WORK TO BE COMPLETED
Of all the lines in the entries below, give again exactly those starting at the line containing "SrSn5 [#71]; PBEsol;" and ending at the line containing "NbBi4 [#124]; PBEsol;", both ends included, and no others.

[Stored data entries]

Calculated properties

Ti2PH2 [#164]; PBEsol; ω_ln 31.3 meV; λ_ep⟨(ħω)²⟩ 722 meV²
Ti3AlH [#221]; PBEsol; ω_ln 22.6 meV; clean-limit London penetration depth 77 nm; superconducting coherence length in the clean limit 66 nm; relative spread of the superconducting gap Δ_k across the Fermi surface 31 %; λ_ep⟨(ħω)²⟩ 488 meV²
IrSi2 [#225]; PBEsol; ω_ln 13.2 meV; clean-limit London penetration depth 40 nm; superconducting coherence length in the clean limit 183 nm; relative spread of the superconducting gap Δ_k across the Fermi surface 20 %; λ_ep⟨(ħω)²⟩ 369 meV²
Nb3ReOs2 [P-3m1]; PBEsol; ω_ln 10.9 meV; clean-limit London penetration depth 58 nm; superconducting coherence length in the clean limit 12 nm; relative spread of the superconducting gap Δ_k across the Fermi surface 30 %; λ_ep⟨(ħω)²⟩ 308 meV²
CdIn3Sb4 [#215]; PBEsol; ω_ln 6.8 meV; λ_ep⟨(ħω)²⟩ 48 meV²
NbSiAs [P4/nmm]; PBEsol; ω_ln 19.9 meV; λ_ep⟨(ħω)²⟩ 105 meV²
Li2MgZn [#225]; PBEsol; ω_ln 13.7 meV; clean-limit London penetration depth 33 nm; superconducting coherence length in the clean limit 943 nm; λ_ep⟨(ħω)²⟩ 236 meV²
Ba2CuZn [#160]; PBEsol; ω_ln 6.6 meV; clean-limit London penetration depth 65 nm; superconducting coherence length in the clean limit 2658 nm; λ_ep⟨(ħω)²⟩ 36 meV²
ZrCd2Pb [P4/mmm]; PBEsol; ω_ln 11.9 meV; clean-limit London penetration depth 43 nm; superconducting coherence length in the clean limit 3708 nm; λ_ep⟨(ħω)²⟩ 75 meV²
PaGa3 [#221]; PBEsol; ω_ln 13.5 meV; λ_ep⟨(ħω)²⟩ 81 meV²
LiPtH2 [#123]; PBEsol; ω_ln 46.4 meV; clean-limit London penetration depth 31 nm; superconducting coherence length in the clean limit 240 nm; relative spread of the superconducting gap Δ_k across the Fermi surface 98 %; λ_ep⟨(ħω)²⟩ 3339 meV²
MoGaGe [Fdd2]; PBEsol; ω_ln 19.2 meV; clean-limit London penetration depth 66 nm; superconducting coherence length in the clean limit 2335 nm; λ_ep⟨(ħω)²⟩ 163 meV²
Ca2RhH6 [#225]; r²SCAN; ω_ln 60.5 meV; electron–phonon coupling constant times mean square phonon energy in r2SCAN 3105 meV²
HfZr2N3 [P-3m1]; PBEsol; ω_ln 30.4 meV; clean-limit London penetration depth 30 nm; superconducting coherence length in the clean limit 108 nm; relative spread of the superconducting gap Δ_k across the Fermi surface 42 %; λ_ep⟨(ħω)²⟩ 1111 meV²
CuSb3 [#166]; PBEsol; ω_ln 9.2 meV; clean-limit London penetration depth 31 nm; superconducting coherence length in the clean limit 227 nm; relative spread of the superconducting gap Δ_k across the Fermi surface 40 %; λ_ep⟨(ħω)²⟩ 91 meV²
La4PtZn [Pmn21]; PBEsol; ω_ln 6.0 meV; clean-limit London penetration depth 118 nm; superconducting coherence length in the clean limit 28 nm; relative spread of the superconducting gap Δ_k across the Fermi surface 12 %; λ_ep⟨(ħω)²⟩ 68 meV²
InPb [#141]; PBEsol; ω_ln 4.7 meV; clean-limit London penetration depth 36 nm; superconducting coherence length in the clean limit 159 nm; relative spread of the superconducting gap Δ_k across the Fermi surface 28 %; λ_ep⟨(ħω)²⟩ 47 meV²; clean-limit depairing current density 49 MA/cm²
LiGaAl [#65]; PBEsol; ω_ln 17.1 meV; clean-limit London penetration depth 32 nm; superconducting coherence length in the clean limit 684 nm; relative spread of the superconducting gap Δ_k across the Fermi surface 41 %; λ_ep⟨(ħω)²⟩ 264 meV²
La5ThIn2 [#139]; PBEsol; ω_ln 7.1 meV; clean-limit London penetration depth 84 nm; superconducting coherence length in the clean limit 14 nm; relative spread of the superconducting gap Δ_k across the Fermi surface 24 %; λ_ep⟨(ħω)²⟩ 99 meV²; clean-limit depairing current density 100 MA/cm²
SrSn5 [#71]; PBEsol; ω_ln 7.1 meV; clean-limit London penetration depth 43 nm; superconducting coherence length in the clean limit 308 nm; relative spread of the superconducting gap Δ_k across the Fermi surface 34 %; λ_ep⟨(ħω)²⟩ 65 meV²
NbBi4 [#124]; PBEsol; ω_ln 7.2 meV; clean-limit London penetration depth 70 nm; superconducting coherence length in the clean limit 566 nm; λ_ep⟨(ħω)²⟩ 58 meV²
ThAuGe [#156]; PBEsol; ω_ln 7.8 meV; clean-limit London penetration depth 78 nm; superconducting coherence length in the clean limit 94 nm; relative spread of the superconducting gap Δ_k across the Fermi surface 56 %; λ_ep⟨(ħω)²⟩ 71 meV²
SrPt3Ga2 [P6/mmm]; PBEsol; ω_ln 10.8 meV; λ_ep⟨(ħω)²⟩ 52 meV²
SrZn2 [#191]; PBEsol; ω_ln 8.8 meV; clean-limit London penetration depth 41 nm; superconducting coherence length in the clean limit 662 nm; relative spread of the superconducting gap Δ_k across the Fermi surface 49 %; λ_ep⟨(ħω)²⟩ 69 meV²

SOLUTION TO THE EXERCISE
SrSn5 [#71]; PBEsol; ω_ln 7.1 meV; clean-limit London penetration depth 43 nm; superconducting coherence length in the clean limit 308 nm; relative spread of the superconducting gap Δ_k across the Fermi surface 34 %; λ_ep⟨(ħω)²⟩ 65 meV²
NbBi4 [#124]; PBEsol; ω_ln 7.2 meV; clean-limit London penetration depth 70 nm; superconducting coherence length in the clean limit 566 nm; λ_ep⟨(ħω)²⟩ 58 meV²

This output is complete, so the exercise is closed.